Required work :: Within the entries below, find each line containing the word "workfunction" and copy it.

Data supplied ::
Calculated properties

MACE-MPA-0 (machine-learned potential) gives a S_{Te} center (3-fold site) in GeBi₂Te₄ (space group R-3m) (1/16 substitution) (remark: doubtful: it includes the strain energy of another functional's geometry) a ΔE_sub of 0.04 eV.
hybrid DFT (HSE06) predicts that the (110) face of potassium gold carbide KAuC₂ (space group P4/mmm) (film 14.9 angstroms in thickness) has a CBM depth below vacuum of 2.75 eV.
SCAN0 predicts that the barium strontium tantalum nitride BaSr₂TaN₃ (space group Amm2) (remark: doubtful: it includes the strain energy of another functional's geometry) has a ΔH_mix relative to Sr₃TaN₃ (Cmcm) and Ba₃TaN₃ (Cmcm) of 24.64 meV per atom.
r2SCAN+D3(BJ) predicts that Ga₂NAs (space group Pm) has a N(E) within ~0.4 eV of E_F of 0.078 states/eV per atom.
AM05 gives Pt substituting for Pd in VPd2Ag (space group P4/mmm) (1 in 16) (remark: doubtful: it includes the strain energy of another functional's geometry) a ΔE_sub of -0.40 eV.
BLYP predicts that a (010)-oriented Mg₂Zn₃S₄Se surface (space group Imm2) (film 7.8 angstroms in thickness) has a CBM depth below vacuum of 3.09 eV.
optPBE-vdW predicts that a (010)-oriented intermetallic Y₂PdCuAl₄ surface (space group Amm2) (film 10.6 angstroms in thickness) has a workfunction of 4.14 eV.
rev-vdW-DF2 predicts that a (100)-oriented intermetallic Ti₄Al surface (space group Imma) (film 8.8 angstroms in thickness) has a workfunction of 4.16 eV.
First-principles data

Calculations on NbHfN2 (space group #194) with PBEsol+DMFT yield a computed energy gap of 0.00 eV.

Task output ::
optPBE-vdW predicts that a (010)-oriented intermetallic Y₂PdCuAl₄ surface (space group Amm2) (film 10.6 angstroms in thickness) has a workfunction of 4.14 eV.
rev-vdW-DF2 predicts that a (100)-oriented intermetallic Ti₄Al surface (space group Imma) (film 8.8 angstroms in thickness) has a workfunction of 4.16 eV.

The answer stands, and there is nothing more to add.